Instructions for the task:
Lines from the one containing "wavelength 20 %" to the end of the entries below must be reproduced exactly, with both end lines kept and no other line added.

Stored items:
◆ ◆ ◆ ◆
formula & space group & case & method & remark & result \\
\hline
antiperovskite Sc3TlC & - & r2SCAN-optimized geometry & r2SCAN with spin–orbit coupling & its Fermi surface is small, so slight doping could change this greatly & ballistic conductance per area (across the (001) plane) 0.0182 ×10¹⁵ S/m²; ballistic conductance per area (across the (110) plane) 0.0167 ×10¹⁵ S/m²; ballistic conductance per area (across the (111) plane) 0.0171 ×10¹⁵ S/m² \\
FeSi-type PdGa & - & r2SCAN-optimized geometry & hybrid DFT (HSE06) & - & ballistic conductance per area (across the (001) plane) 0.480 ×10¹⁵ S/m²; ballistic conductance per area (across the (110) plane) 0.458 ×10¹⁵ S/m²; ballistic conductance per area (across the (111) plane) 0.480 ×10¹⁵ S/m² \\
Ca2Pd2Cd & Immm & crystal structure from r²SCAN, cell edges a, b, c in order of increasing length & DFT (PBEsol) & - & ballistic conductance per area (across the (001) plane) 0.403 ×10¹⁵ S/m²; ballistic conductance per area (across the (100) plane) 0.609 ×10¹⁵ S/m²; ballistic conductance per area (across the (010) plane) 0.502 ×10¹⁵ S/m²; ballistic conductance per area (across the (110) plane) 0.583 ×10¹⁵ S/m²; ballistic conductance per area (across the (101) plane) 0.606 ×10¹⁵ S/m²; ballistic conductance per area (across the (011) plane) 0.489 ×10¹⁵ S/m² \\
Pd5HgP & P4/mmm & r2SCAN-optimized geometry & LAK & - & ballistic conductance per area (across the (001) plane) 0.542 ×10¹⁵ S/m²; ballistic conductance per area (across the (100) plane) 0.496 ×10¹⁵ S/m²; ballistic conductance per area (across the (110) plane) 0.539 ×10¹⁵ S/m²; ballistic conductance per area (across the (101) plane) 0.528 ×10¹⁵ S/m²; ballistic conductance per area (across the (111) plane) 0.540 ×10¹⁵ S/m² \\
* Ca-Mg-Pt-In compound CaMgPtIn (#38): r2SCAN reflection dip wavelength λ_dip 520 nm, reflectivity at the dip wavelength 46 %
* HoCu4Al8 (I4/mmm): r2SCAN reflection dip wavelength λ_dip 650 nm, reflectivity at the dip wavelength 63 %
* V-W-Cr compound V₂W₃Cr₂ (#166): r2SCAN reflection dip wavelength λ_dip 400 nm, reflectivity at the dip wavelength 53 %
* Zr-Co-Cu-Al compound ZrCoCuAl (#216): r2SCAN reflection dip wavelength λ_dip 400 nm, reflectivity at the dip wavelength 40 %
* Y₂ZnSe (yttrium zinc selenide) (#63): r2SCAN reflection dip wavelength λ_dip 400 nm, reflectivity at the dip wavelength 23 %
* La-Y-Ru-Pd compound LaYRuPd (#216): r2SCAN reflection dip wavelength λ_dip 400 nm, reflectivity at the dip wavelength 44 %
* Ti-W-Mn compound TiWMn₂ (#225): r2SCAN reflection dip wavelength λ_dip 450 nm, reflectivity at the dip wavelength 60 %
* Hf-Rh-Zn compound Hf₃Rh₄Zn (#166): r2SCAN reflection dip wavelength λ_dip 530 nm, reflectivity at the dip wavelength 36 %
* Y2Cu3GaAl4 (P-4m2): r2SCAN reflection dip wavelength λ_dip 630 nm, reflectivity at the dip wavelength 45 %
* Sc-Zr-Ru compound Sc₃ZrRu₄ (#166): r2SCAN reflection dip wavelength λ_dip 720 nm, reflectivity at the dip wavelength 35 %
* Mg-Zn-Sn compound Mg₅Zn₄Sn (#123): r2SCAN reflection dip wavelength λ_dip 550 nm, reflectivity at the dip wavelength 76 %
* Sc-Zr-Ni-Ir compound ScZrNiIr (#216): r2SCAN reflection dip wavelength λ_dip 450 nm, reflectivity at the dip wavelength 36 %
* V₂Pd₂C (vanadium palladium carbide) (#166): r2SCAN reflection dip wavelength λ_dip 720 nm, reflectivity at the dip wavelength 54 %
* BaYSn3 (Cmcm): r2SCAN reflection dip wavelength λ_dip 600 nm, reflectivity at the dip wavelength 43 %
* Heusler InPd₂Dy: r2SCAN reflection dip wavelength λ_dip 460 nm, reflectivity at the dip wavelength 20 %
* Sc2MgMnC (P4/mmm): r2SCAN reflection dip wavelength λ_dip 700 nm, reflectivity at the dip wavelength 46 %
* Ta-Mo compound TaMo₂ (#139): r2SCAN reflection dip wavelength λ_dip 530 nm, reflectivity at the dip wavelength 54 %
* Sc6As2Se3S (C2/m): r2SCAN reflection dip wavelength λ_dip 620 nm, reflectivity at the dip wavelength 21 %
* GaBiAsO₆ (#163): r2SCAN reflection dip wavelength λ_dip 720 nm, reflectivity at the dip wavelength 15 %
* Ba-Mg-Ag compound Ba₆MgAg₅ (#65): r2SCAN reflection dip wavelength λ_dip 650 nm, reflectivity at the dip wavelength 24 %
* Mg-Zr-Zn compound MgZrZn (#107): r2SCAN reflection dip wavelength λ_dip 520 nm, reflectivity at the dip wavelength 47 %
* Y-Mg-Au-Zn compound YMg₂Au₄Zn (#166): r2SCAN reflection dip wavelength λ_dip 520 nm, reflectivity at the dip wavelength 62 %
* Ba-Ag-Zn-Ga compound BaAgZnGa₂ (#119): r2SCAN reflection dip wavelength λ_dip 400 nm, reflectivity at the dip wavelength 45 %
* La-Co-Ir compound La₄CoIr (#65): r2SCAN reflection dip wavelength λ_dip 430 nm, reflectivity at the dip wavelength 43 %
◆ ◆ ◆ ◆
Written response:
* Heusler InPd₂Dy: r2SCAN reflection dip wavelength λ_dip 460 nm, reflectivity at the dip wavelength 20 %
* Sc2MgMnC (P4/mmm): r2SCAN reflection dip wavelength λ_dip 700 nm, reflectivity at the dip wavelength 46 %
* Ta-Mo compound TaMo₂ (#139): r2SCAN reflection dip wavelength λ_dip 530 nm, reflectivity at the dip wavelength 54 %
* Sc6As2Se3S (C2/m): r2SCAN reflection dip wavelength λ_dip 620 nm, reflectivity at the dip wavelength 21 %
* GaBiAsO₆ (#163): r2SCAN reflection dip wavelength λ_dip 720 nm, reflectivity at the dip wavelength 15 %
* Ba-Mg-Ag compound Ba₆MgAg₅ (#65): r2SCAN reflection dip wavelength λ_dip 650 nm, reflectivity at the dip wavelength 24 %
* Mg-Zr-Zn compound MgZrZn (#107): r2SCAN reflection dip wavelength λ_dip 520 nm, reflectivity at the dip wavelength 47 %
* Y-Mg-Au-Zn compound YMg₂Au₄Zn (#166): r2SCAN reflection dip wavelength λ_dip 520 nm, reflectivity at the dip wavelength 62 %
* Ba-Ag-Zn-Ga compound BaAgZnGa₂ (#119): r2SCAN reflection dip wavelength λ_dip 400 nm, reflectivity at the dip wavelength 45 %
* La-Co-Ir compound La₄CoIr (#65): r2SCAN reflection dip wavelength λ_dip 430 nm, reflectivity at the dip wavelength 43 %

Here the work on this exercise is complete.